▶ EXERCISE
From the line containing "Ti 7.851 4.121 11.924" through the final line of the records, reproduce every line exactly.

(Items from a dataset)

--

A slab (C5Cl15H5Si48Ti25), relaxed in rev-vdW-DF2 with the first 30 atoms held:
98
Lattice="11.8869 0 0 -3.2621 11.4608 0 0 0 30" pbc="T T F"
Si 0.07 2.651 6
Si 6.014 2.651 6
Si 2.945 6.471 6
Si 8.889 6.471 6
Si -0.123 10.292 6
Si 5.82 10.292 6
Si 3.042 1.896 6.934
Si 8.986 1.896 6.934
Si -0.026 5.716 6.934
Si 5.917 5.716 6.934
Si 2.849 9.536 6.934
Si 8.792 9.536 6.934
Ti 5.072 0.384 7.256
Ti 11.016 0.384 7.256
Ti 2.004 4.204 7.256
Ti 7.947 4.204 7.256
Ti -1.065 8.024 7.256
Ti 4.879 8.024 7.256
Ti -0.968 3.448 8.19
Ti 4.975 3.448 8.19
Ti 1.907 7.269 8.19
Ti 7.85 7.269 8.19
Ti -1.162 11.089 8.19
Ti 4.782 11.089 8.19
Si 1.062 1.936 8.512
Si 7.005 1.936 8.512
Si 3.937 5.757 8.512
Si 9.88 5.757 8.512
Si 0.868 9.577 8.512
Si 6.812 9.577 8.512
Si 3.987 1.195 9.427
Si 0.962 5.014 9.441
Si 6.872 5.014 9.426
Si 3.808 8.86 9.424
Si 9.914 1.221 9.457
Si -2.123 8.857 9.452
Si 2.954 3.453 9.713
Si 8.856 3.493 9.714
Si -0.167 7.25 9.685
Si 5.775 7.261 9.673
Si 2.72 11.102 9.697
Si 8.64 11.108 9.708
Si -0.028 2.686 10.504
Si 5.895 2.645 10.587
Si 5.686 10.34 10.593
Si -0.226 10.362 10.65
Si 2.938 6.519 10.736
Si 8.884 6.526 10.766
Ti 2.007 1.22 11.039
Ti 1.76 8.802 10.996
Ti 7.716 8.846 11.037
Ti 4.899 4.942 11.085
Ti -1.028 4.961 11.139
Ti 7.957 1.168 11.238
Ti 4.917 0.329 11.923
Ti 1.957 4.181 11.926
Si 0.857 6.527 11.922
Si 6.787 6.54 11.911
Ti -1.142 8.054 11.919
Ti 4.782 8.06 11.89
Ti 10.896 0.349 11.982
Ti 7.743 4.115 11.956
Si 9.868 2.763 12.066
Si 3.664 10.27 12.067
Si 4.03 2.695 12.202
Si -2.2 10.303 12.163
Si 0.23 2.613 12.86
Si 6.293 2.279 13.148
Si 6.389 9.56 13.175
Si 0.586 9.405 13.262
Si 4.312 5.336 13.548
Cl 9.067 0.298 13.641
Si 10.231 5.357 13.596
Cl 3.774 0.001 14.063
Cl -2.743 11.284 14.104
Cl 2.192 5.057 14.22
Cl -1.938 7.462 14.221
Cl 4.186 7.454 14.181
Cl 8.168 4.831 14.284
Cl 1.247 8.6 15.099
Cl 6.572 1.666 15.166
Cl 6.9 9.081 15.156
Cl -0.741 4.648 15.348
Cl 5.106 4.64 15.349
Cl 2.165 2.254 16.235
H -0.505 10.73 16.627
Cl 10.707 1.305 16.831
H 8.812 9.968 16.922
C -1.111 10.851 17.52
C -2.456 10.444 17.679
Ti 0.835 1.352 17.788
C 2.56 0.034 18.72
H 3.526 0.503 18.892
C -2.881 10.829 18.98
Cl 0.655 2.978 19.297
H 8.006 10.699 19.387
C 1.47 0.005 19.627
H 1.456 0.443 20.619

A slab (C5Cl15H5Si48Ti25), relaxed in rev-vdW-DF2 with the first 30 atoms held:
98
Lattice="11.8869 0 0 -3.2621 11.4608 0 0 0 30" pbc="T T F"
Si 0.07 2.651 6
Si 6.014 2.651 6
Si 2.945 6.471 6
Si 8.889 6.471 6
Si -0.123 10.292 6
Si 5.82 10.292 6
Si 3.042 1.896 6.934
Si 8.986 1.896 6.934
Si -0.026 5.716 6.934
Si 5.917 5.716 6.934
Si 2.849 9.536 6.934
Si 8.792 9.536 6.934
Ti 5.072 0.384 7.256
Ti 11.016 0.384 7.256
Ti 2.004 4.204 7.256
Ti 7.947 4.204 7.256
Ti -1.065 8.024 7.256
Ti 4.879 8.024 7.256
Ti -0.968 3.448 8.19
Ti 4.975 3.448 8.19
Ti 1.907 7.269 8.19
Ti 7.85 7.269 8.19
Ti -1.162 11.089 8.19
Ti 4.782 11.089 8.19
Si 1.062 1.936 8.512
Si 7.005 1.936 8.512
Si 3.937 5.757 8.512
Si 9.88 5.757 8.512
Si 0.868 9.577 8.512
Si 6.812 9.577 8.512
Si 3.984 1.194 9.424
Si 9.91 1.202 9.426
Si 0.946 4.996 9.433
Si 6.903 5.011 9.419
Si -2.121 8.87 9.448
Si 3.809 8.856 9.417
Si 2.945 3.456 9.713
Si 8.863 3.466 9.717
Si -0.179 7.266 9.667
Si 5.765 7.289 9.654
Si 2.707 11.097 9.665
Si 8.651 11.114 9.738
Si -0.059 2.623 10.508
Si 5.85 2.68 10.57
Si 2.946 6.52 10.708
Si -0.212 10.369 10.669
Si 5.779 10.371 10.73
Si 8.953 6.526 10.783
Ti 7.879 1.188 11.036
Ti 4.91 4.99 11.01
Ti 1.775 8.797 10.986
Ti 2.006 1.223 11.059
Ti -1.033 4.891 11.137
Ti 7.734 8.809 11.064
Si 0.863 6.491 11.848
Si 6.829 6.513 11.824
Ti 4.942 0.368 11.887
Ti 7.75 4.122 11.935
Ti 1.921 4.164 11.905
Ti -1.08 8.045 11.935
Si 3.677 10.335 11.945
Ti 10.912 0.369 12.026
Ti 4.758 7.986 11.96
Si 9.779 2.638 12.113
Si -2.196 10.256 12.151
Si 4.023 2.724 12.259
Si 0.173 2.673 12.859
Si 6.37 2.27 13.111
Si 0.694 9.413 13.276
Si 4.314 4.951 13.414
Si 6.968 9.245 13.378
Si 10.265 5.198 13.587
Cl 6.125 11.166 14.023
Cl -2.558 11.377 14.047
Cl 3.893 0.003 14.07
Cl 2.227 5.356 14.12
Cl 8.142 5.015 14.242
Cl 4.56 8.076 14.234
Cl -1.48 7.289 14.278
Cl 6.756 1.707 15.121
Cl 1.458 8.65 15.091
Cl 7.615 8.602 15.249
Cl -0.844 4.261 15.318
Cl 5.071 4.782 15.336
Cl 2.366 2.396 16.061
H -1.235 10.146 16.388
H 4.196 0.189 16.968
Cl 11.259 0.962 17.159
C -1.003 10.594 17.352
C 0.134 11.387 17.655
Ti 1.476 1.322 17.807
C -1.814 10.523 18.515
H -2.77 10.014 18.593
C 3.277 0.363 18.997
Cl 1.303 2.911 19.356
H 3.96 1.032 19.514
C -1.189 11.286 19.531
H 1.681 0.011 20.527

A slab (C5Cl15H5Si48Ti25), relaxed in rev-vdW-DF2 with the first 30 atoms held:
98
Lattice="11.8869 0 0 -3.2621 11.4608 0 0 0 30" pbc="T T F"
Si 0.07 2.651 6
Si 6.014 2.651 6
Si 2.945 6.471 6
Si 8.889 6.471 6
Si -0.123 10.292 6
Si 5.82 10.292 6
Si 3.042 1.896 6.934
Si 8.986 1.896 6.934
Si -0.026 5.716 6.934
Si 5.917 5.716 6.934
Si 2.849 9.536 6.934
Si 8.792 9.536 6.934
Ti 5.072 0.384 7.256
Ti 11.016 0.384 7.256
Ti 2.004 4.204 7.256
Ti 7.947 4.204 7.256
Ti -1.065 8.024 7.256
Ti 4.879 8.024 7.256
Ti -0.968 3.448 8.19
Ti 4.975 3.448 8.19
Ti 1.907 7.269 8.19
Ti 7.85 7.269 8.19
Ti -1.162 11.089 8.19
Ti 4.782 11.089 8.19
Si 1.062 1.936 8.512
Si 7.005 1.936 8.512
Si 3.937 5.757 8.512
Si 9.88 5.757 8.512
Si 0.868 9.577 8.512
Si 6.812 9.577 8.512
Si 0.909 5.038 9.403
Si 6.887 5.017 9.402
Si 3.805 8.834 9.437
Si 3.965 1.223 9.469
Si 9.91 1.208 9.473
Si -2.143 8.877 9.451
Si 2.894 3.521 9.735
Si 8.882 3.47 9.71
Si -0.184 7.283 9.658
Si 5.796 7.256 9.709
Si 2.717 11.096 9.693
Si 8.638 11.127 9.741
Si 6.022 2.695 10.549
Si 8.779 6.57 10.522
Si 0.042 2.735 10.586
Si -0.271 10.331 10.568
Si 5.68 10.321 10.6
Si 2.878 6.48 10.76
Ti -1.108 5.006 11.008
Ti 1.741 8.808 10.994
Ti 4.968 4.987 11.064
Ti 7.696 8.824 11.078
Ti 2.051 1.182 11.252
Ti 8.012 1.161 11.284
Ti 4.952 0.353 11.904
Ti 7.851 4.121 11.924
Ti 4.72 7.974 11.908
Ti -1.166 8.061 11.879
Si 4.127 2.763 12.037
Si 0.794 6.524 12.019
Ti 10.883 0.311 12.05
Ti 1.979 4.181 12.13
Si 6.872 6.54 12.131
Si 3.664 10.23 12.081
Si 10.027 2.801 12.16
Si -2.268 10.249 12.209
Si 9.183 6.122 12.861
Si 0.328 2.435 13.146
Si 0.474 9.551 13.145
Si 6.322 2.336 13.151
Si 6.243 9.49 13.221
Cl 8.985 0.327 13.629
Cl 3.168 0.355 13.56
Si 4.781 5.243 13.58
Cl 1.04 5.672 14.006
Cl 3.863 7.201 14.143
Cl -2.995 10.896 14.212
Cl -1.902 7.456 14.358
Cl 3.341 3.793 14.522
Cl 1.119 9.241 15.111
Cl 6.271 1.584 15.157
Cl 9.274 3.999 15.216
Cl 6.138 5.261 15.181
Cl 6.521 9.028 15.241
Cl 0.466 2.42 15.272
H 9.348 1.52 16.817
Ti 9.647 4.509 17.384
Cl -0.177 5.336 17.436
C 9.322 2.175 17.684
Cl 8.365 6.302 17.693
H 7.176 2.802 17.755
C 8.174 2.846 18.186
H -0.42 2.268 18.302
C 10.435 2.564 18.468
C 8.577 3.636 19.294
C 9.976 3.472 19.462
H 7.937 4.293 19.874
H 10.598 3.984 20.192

--

▶ EXPECTED ANSWER
Ti 7.851 4.121 11.924
Ti 4.72 7.974 11.908
Ti -1.166 8.061 11.879
Si 4.127 2.763 12.037
Si 0.794 6.524 12.019
Ti 10.883 0.311 12.05
Ti 1.979 4.181 12.13
Si 6.872 6.54 12.131
Si 3.664 10.23 12.081
Si 10.027 2.801 12.16
Si -2.268 10.249 12.209
Si 9.183 6.122 12.861
Si 0.328 2.435 13.146
Si 0.474 9.551 13.145
Si 6.322 2.336 13.151
Si 6.243 9.49 13.221
Cl 8.985 0.327 13.629
Cl 3.168 0.355 13.56
Si 4.781 5.243 13.58
Cl 1.04 5.672 14.006
Cl 3.863 7.201 14.143
Cl -2.995 10.896 14.212
Cl -1.902 7.456 14.358
Cl 3.341 3.793 14.522
Cl 1.119 9.241 15.111
Cl 6.271 1.584 15.157
Cl 9.274 3.999 15.216
Cl 6.138 5.261 15.181
Cl 6.521 9.028 15.241
Cl 0.466 2.42 15.272
H 9.348 1.52 16.817
Ti 9.647 4.509 17.384
Cl -0.177 5.336 17.436
C 9.322 2.175 17.684
Cl 8.365 6.302 17.693
H 7.176 2.802 17.755
C 8.174 2.846 18.186
H -0.42 2.268 18.302
C 10.435 2.564 18.468
C 8.577 3.636 19.294
C 9.976 3.472 19.462
H 7.937 4.293 19.874
H 10.598 3.984 20.192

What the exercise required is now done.